* DIRECTIONS: Your task is to repeat exactly the lines below between the line holding "thickness t = 5.3 Å" and the line holding "alpha′-Ag3In, Pm-3m, r2SCAN", inclusive, and only those.

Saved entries
########
## HfSeTe (P2$_{1}$/m), isolated sheet, N = 2 layers
r2SCAN+D3(BJ) results
cleavage energy: 0.3 J/m²

## benitoite-type BaSi$_{4}$O$_{9}$, gallium replacing silicon (6-fold site), 1 of 8 replaced
vdW-DF-cx results
calculated widest gap near the Fermi level: 4.501 eV
calculated gap between filled and empty levels: 0.000 eV

## hexagonal Pd$_{2}$Si, rhenium replacing silicon (site 2 of 2), dopant: Re, 5.56%
GGA-PBEsol results
density of states within about 0.4 eV of the Fermi level: 0.263 states/eV per atom

## Hf3RuCu2 (P4/mmm), (101) surface, 9.1 Å film
r²SCAN results
calculated band gap: 0.0 eV

## Rh3Ga (I4/mmm), (100) surface, 5.7 Å film
GGA-PBEsol results
surface energy: 2.3 J/m²

## Cr$_{23}$C$_{6}$ (Fm-3m), germanium replacing chromium (12-fold site), 1 of 23 replaced
vdW-DF3-opt2 results
density of states within about 0.4 eV of the Fermi level: 0.822 states/eV per atom

## Zr$_{2}$Ir$_{6}$B (111) surface (Fm-3m), thickness t = 4.6 Å
HSE results
calculated band gap: 0.0 eV

## RbTlCdSe$_{2}$ (C2/m), phosphorus replacing selenium (3-fold site), 1 of 12 replaced
r²SCAN results
lattice constant a: 17.77 Å
lattice constant b: 4.451 Å
lattice constant c: 9.875 Å
mean distance from the doped site to its 3 nearest neighbours: 2.639 Å
change in volume per atom: -0.986 %

## Ti3Sn (Pm-3m), La substituting for Ti, 1 in 24
DFT-LDA results
density of states within about 0.4 eV of the Fermi level: 1.493 states/eV per atom

## Ir2ZnGa (P4/mmm), (110) surface, 8.5 Å film
r2SCAN+SOC results
work function: 5.0 eV

## Sc$_{4}$Rh$_{2}$PdZn (R-3m), tantalum replacing scandium (next to 1 Pd, 4 Rh and 3 Zn), 1 of 16 replaced
r2SCAN+SOC results
remark: doubtful: it includes the strain energy of another functional's geometry
substitution energy: 1.3 eV

## PbGe2Se3 (Cmcm)
GGA-PBEsol results
volume: 24 Å³ per atom

## Be$_{3}$HgMgZnTe$_{6}$ (Cm)
r²SCAN results
remark: doubtful
electron effective mass: 0.44 electron masses

## NaPoSe$_{2}$ (001) surface (I4$_{1}$/amd), thickness t = 11.9 Å
HSE results
remark: doubtful
work function: 4.4 eV

## In5NAs3Sb (R3m), Si substituting for Sb, 1 in 4
HSE results
substitution energy: 0.8 eV

## CoPt$_{3}$Ni$_{3}$ (11-20) surface (R3m), thickness t = 5.3 Å
GAM results
work function: 4.7 eV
RPBE//rev-vdW-DF2 gives the elementary step cyclo[CH2CH2CHCHCH]* → CpH* + H* over Ru(10-15) an Ea from the adsorbed reactant of 0.29 eV.
optB88-vdW//rev-vdW-DF2 gives CHNH2* → CHNH* + H* on Cu(111) (remark: the same calculation in rev-vdW-DF2 missed its lab check) an Ea from the adsorbed reactant of 1.13 eV.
Formula, Space group, System, Functional, Remark, Result
uncovered (0001) face of ruthenium, -, "Ga atom (in C2H6Ga; bonded to 2 C, and to 3 Ru of the surface) of the adsorbed product of the step GaMe3 → GaMe2* + Me*, adsorbed at an areal density of 0.99/nm²", RPBE ΔSCF on r2SCAN+rVV10 geometries, "its lab check passed, but had no case like this; its calibration, in a metal, may not carry over; the product may have lower forms", "Ga 2p3/2 core-level binding energy (CLBE, Fermi-level reference, aligned to one measured peak) 1116.03 eV"
alpha′-Ag3In, Pm-3m, r2SCAN structure, r2SCAN + spin-orbit coupling + Boltzmann transport with a constant mean free path, not checked against measurements, "transverse ordinary magnetoresistance Δρ/ρ0 (three-axis mean, B × mean free path = 100 T·nm) 1.4 %; transverse ordinary magnetoresistance Δρ/ρ0 (three-axis mean, B × mean free path = 1000 T·nm) 38 %; orbital magnetoresistance with field parallel to current (average of three axes, B times mean free path = 100 T nm) 1.0 %; orbital magnetoresistance with field parallel to current (average of three axes, B times mean free path = 1000 T nm) 25 %"
wurtzite ZnO, P63mc, "Ti on Zn's site, charge +2, no free-carrier scattering, 1e20 defects/cm³, averaged over directions", PBEsol (partly with r2SCAN force constants) + T-matrix and Boltzmann transport, the same calculation in r2SCAN missed its lab check on dopants that give free carriers; the defect's scattering is probably a little low, phonon thermal conductivity at 300 K with mean free paths limited to 20 nm by boundary scattering 8.74 W m-1 K-1; phonon thermal conductivity at 300 K with mean free paths limited to 100 nm by boundary scattering 16.2 W m-1 K-1; phonon thermal conductivity at 300 K with mean free paths limited to 1000 nm by boundary scattering 26.3 W m-1 K-1
diniobium nitride, "P-31m, No. 162", Ag_i, DFT (r2SCAN), not checked against measurements, solution energy of Ag relative to bulk Ag 6.68 eV
amorphous oxide with a metal composition of In:Ga:Zn = 5:1:3, -, "O atom (bonded to 2 In and 2 Zn at 1.99 to 2.20 Å), pristine structure from quench run 3", HSE06 on r2SCAN geometries, such values missed their lab check; a learned potential made the glass, ¹⁷O quadrupolar coupling constant C_Q -1.73 MHz
polar orthorhombic ZrO2 (space group Pca2_1) with 3.12% of the cations replaced by Sc and 3.12% by Ta, -, "σ = 0, Zr30ScTaO64 SQS (one configuration), monodomain, direction 1 = longest axis, direction 3 = +P defined from the fluorite structure", r2SCAN+rVV10, not checked against measurements, elastic tensor component C44 88 GPa; elastic tensor component C55 89 GPa; elastic tensor component C66 126 GPa
product complex of the gas-phase ligand exchange Ti(CH3)2Cp2 + AlH3 → TiH(CH3)Cp2 + AlH2(CH3), -, multiplicity: singlet, ωB97M-V//ωB97X-D3(BJ), not checked against measurements, enthalpy change from the free reactants at 298 K -118.7 kJ mol⁻¹
Al2O3 on GaN(0001), -, "O vacancy (charge +2; 0.8 Å into the amorphous Al2O3 from the interface at the Ga face (0001) of GaN; nearest its centre are O at 1.5 Å, Al at 1.8 Å and O at 1.9 Å) in a stack", PBEsol on HSE06 geometries, atoms' shifts narrowly missed their lab check; one small model of the interface; the glass has partly ordered; includes a wider rearrangement of the stack, "defect-induced initial-state O 1s CLS of a single atom at 2.9 Å from the centre of the defect 0.40 eV; defect-induced O 1s BE shift without final-state effects (one atom 3.0 Å from the defect center, lower signed value of the 2 site types there) 0.75 eV; defect-induced chemical shift of the oxygen 1s binding energy (initial state, one atom, higher-valued of 2 environments at 3.0 Å from the defect centre) 1.11 eV; defect-induced initial-state N 1s CLS of a single atom at 3.0 Å from the centre of the defect 1.05 eV; defect-induced initial-state Ga 2p CLS of a single atom at 3.1 Å from the centre of the defect 1.32 eV; defect-induced initial-state O 1s CLS of a single atom at 3.2 Å from the centre of the defect 0.99 eV"
β-silicon nitride, -, "V_Si–V_N pair, nitrogen site having 3 silicon neighbours, mean distance 1.73 Å, excess of spin-up over spin-down worth 1 μB at charge 0 and 0 μB at charge -1, charge -1 relaxed to a metastable form", HISS, such values missed their lab check, emission bandwidth at 0 K for electron capture by a center of charge 0 0.66 eV; photoluminescence linewidth at 0 K for recombination of a valence-band hole with the defect in charge state -1 0.60 eV
isolated neutral H–N diatomic system, -, "lowest-lying state found, measured from the free-atom dissociation limit", scalar-relativistic ωB97M-V, not checked against measurements, interaction potential at an internuclear distance of 0.25 Å 140.2 eV; interaction potential at an internuclear distance of 0.3 Å 94.62 eV; interaction potential at an internuclear distance of 0.35 Å 64.47 eV; interaction potential at an internuclear distance of 0.4 Å 43.91 eV; interaction potential at an internuclear distance of 0.45 Å 29.63 eV; interaction potential at an internuclear distance of 0.5 Å 19.58 eV
θ-Al2O3, C2/m, "interstitial H, charge 0, spin 1/2, about Cs symmetry, nucleus: O with 3 Al at 1.77 to 1.87 Å, 2.21 Å from the atom with the most spin, mean of 2 alike", r2SCAN on HSE06 geometries, this charge is never the stable one, ¹⁷O quadrupole coupling constant 2.76 MHz; spin density integrated over the atom's Voronoi cell 0.042 electrons
bare (100) face of TiN, -, "reaction Ru(EtCp)(dmpd) → Ru(EtCp)* + dmpd* (Ru(EtCp)(dmpd) = (2,4-dimethylpentadienyl)(ethylcyclopentadienyl)ruthenium) at a full inhibitor layer of ethanol (bound by EtOH → C2H5O* + ½ H2; 6.7 per nm²), less one molecule per cell,, 1.78 nm² periodic slab, gas held at 10 Pa", transition-state theory on r2SCAN+rVV10, "not checked against measurements; from a constrained structure, not a true saddle; the final products' energy is unknown; with estimated vibrations", "log10(net TOF / s⁻¹) at 150 °C, without competing reactions -66.3; log10(net TOF / s⁻¹) at 250 °C, without competing reactions -53.9; log10(net TOF / s⁻¹) at 350 °C, without competing reactions -45.5"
########
* TASK RESPONSE:
## CoPt$_{3}$Ni$_{3}$ (11-20) surface (R3m), thickness t = 5.3 Å
GAM results
work function: 4.7 eV
RPBE//rev-vdW-DF2 gives the elementary step cyclo[CH2CH2CHCHCH]* → CpH* + H* over Ru(10-15) an Ea from the adsorbed reactant of 0.29 eV.
optB88-vdW//rev-vdW-DF2 gives CHNH2* → CHNH* + H* on Cu(111) (remark: the same calculation in rev-vdW-DF2 missed its lab check) an Ea from the adsorbed reactant of 1.13 eV.
Formula, Space group, System, Functional, Remark, Result
uncovered (0001) face of ruthenium, -, "Ga atom (in C2H6Ga; bonded to 2 C, and to 3 Ru of the surface) of the adsorbed product of the step GaMe3 → GaMe2* + Me*, adsorbed at an areal density of 0.99/nm²", RPBE ΔSCF on r2SCAN+rVV10 geometries, "its lab check passed, but had no case like this; its calibration, in a metal, may not carry over; the product may have lower forms", "Ga 2p3/2 core-level binding energy (CLBE, Fermi-level reference, aligned to one measured peak) 1116.03 eV"
alpha′-Ag3In, Pm-3m, r2SCAN structure, r2SCAN + spin-orbit coupling + Boltzmann transport with a constant mean free path, not checked against measurements, "transverse ordinary magnetoresistance Δρ/ρ0 (three-axis mean, B × mean free path = 100 T·nm) 1.4 %; transverse ordinary magnetoresistance Δρ/ρ0 (three-axis mean, B × mean free path = 1000 T·nm) 38 %; orbital magnetoresistance with field parallel to current (average of three axes, B times mean free path = 100 T nm) 1.0 %; orbital magnetoresistance with field parallel to current (average of three axes, B times mean free path = 1000 T nm) 25 %"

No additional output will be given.